- What to produce -
Return the data below exactly, stopping after the line with "Mn₀.₂Ge₀.₈O₂ 3.06, 880, -1.9".

Segment Start: Data records

Estimates, from a fitted model

# ML-estimated fundamental band gap [eV]; ML-estimated maximum zone-centre phonon frequency [cm⁻¹]; ML-estimated formation enthalpy [eV/at.]
OsIn2 0.13, 218, 0.01
bismuth iron nickel oxide BiFe₀.₉₉Ni₀.₀₁O₃ 2.26, 640, -1.5
Mn₀.₂Ge₀.₈O₂ 3.06, 880, -1.9
FeCl₀.₅Br₁.₅ 3.71, 296, -0.9
NiH₄Br₂O₂ 3.56, 2874, -0.9
zinc zirconium nitride ZnZr₄N₆ 2.16, 733, -1.6
potassium neodymium hafnium oxide K₂Nd₂Hf₃O₁₀ 5.18, 752, -3.5
Sr4As2Se 1.44, 218, -1.5
TbKSeS₃ 2.18, 402, -1.5
Sb₀.₃₄Ga₁.₆₆Se₀.₁₅ 0.73, 222, -0.14
RuS₁.₈₂₄Se₀.₀₉₆ 1.35, 450, -0.69
Cs7Ge3BiSe8 1.76, 281, -1.0
AlCsP₂O₇ 7.54, 1256, -2.8
ZnK₂GeS₄ 3.44, 423, -1.1
cesium tin mercury sulfide Cs₂Sn₂Hg₃S₈ 2.60, 391, -0.67
MgSnAs2 1.11, 300, -0.37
{"formula": "CaGa2TeO6", "sg": "C2/c", "xc": "ML-r2SCAN shifted to the HSE06 gap", "E_onset (direct absorption, α = 1/μm) [eV]": 4.48}
{"formula": "Yb2NCl3", "sg": "P-4m2, #115", "xc": "ML-r2SCAN+rVV10 shifted to the HSE06 gap", "E_onset (direct absorption, α = 1/μm) [eV]": 3.00}
{"formula": "Y2Mg4SnGe2S12", "sg": "P-3m1, #164", "xc": "ML-r2SCAN shifted to the HSE06 gap", "E_onset (direct absorption, α = 1/μm) [eV]": 2.39}
{"formula": "C8H9Br3O2", "sg": "Cmmm, #65", "xc": "ML-r2SCAN+rVV10 shifted to the HSE06 gap", "E_onset (direct absorption, α = 1/μm) [eV]": 4.58}
{"formula": "Ag2CdGeS4", "sg": "I-42m, #121", "xc": "ML-r2SCAN shifted to the HSE06 gap", "E_onset (direct absorption, α = 1/μm) [eV]": 1.71}
{"formula": "RbGe2VF8", "sg": "P-1, #2", "xc": "ML-r2SCAN+U+rVV10 shifted to the HSE06 gap", "E_onset (direct absorption, α = 1/μm) [eV]": 3.74}
{"formula": "Mg8Zr2Te3S9", "sg": "Cc, #9", "xc": "ML-r2SCAN shifted to the HSE06 gap", "E_onset (direct absorption, α = 1/μm) [eV]": 2.23}
{"formula": "YLiO4", "sg": "P21, #4", "xc": "ML-r2SCAN+U shifted to the HSE06 gap", "E_onset (direct absorption, α = 1/μm) [eV]": 5.42}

ZrP$_2$Se$_7$ [Fddd] | ML-r²SCAN+rVV10 shifted to the HSE06 gap | index of refraction n for 589 nm light: 3.12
GeSbAs in P212121, (102) surface
functional: ML-RPBE
adsorption energy of CH3 by RPBE: 0.56 eV

tetragonal InSc₈Se₄ in I4/m, no. 87
functional: ML-r²SCAN
shear modulus: 36.5 GPa

tetragonal Si₃Ge (110) [diamond structure (100)] on trigonal ZrS₂ (0001)
functional: ML-r2SCAN+rVV10
remark: this method failed a lab check
work of separation: 0.78 J/m²

Al2CS in I-42d, (301) surface, from the bulk band edges
functional: ML-r²SCAN
ionization energy: 5.96 eV

c-BN (110) covered by cubic Fe (100)
functional: ML-r2SCAN+rVV10 with HSE06 band edges
remark: this method failed a lab check
electron barrier: 2.99 eV

triclinic Mo₂La₆H₃Cl₃O₁₂ (111̄) in P1̄, no. 2
functional: ML-RPBE
adsorption energy of H by RPBE: 0.07 eV

monoclinic La₅O₁₀S₂Cl₃ in C2/m, no. 12
functional: ML-r²SCAN
electron effective mass: 3.2 electron masses

SnGe2Te6 in P1
functional: ML-r2SCAN+rVV10
electron effective mass: 0.47 electron masses

rhombohedral GeSb₂Te₄ (0001) covered by hexagonal Co (101̄0)
functional: ML-r2SCAN+rVV10 with HSE06 band edges
remark: this method failed a lab check
electron barrier: -0.01 eV

La2Al7Fe7N16 in R-3c, Al and La on each other's sites, charge: 0
functional: ML-r²SCAN
energy to exchange two nearby atoms: 3.99 eV

monoclinic CdSn₂I₆ in Pm, no. 6
functional: ML-r2SCAN+rVV10
bulk modulus: 14.5 GPa

monoclinic LaLi₄SbO₆ in C2, no. 5
functional: ML-r²SCAN
predicted band gap: 4.04 eV

interface of AlAs₁₋ₓSbₓ (x = 0.875) with AlₓGa₁₋ₓSb (x = 0.25), (001) orientation, at the in-plane lattice constant of In₀.₃₁₂₅Ga₀.₆₈₇₅Sb
functional: ML-HSE06 + spin-orbit coupling
remark: this method failed a lab check
electron barrier from the first layer into the second: -0.29 eV

monoclinic AlMn₃MoAs₄ (001) in Pm, no. 6
functional: ML-r2SCAN+rVV10
surface energy: 1.10 J/m²

Ba7La3Co2Ge8O30 in P-31m
functional: ML-r2SCAN+U
bulk modulus: 122 GPa

tetragonal ZnGa₂S₄ (100) covered by cubic YZn (100)
functional: ML-r2SCAN+rVV10 with HSE06 band edges
remark: this method failed a lab check
electron barrier: 1.00 eV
# Values estimated by a neural network for possibly hypothetical materials

Calculations on a-Y–In–Se (28 at.% Y, 6 at.% In and 66 at.% Se) with ML-r2SCAN+rVV10 (remark: a learned potential made the glass) yield a formation energy per atom of -1.42 eV atom⁻¹.

Calculations on amorphous Al71Mg19Y10 oxynitride with 23% N with ML-r2SCAN+rVV10 (remark: a learned potential made the glass) yield a formation energy per atom of -2.77 eV atom⁻¹.

Calculations on a-Ga–Se (14 at.% Ga and 86 at.% Se) with ML-r2SCAN+rVV10 (remark: a learned potential made the glass) yield a formation energy per atom of -0.13 eV atom⁻¹.

With ML-r2SCAN+rVV10, we obtain for a-NbSiLaOx (Nb:Si:La = 42:30:28) (remark: a learned potential made the glass) a formation energy per atom of -3.17 eV atom⁻¹.

With ML-r2SCAN+rVV10, we obtain for amorphous titanium gallium oxide (Ga/(Ti+Ga) = 0.15) (remark: a learned potential made the glass) a formation energy per atom of -3.13 eV atom⁻¹.

Calculations on Ni–Ga metallic glass (81 at.% Ni and 19 at.% Ga) with ML-r2SCAN+rVV10 (remark: a learned potential made the glass) yield a formation energy per atom of -0.08 eV atom⁻¹.

With ML-r2SCAN+rVV10, we obtain for a-Al-Si-Ge-O-N (cation ratio Al:Si:Ge = 59:24:17, N/(N+O) = 0.43) (remark: a learned potential made the glass) a formation energy per atom of -2.07 eV atom⁻¹.

With ML-r2SCAN+rVV10, we obtain for a-Si-Ca-La-O-N (cation ratio Si:Ca:La = 83:9:8, N/(N+O) = 0.59) (remark: a learned potential made the glass) a formation energy per atom of -1.91 eV atom⁻¹.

Segment End: Data records

- Task response -
Estimates, from a fitted model

# ML-estimated fundamental band gap [eV]; ML-estimated maximum zone-centre phonon frequency [cm⁻¹]; ML-estimated formation enthalpy [eV/at.]
OsIn2 0.13, 218, 0.01
bismuth iron nickel oxide BiFe₀.₉₉Ni₀.₀₁O₃ 2.26, 640, -1.5
Mn₀.₂Ge₀.₈O₂ 3.06, 880, -1.9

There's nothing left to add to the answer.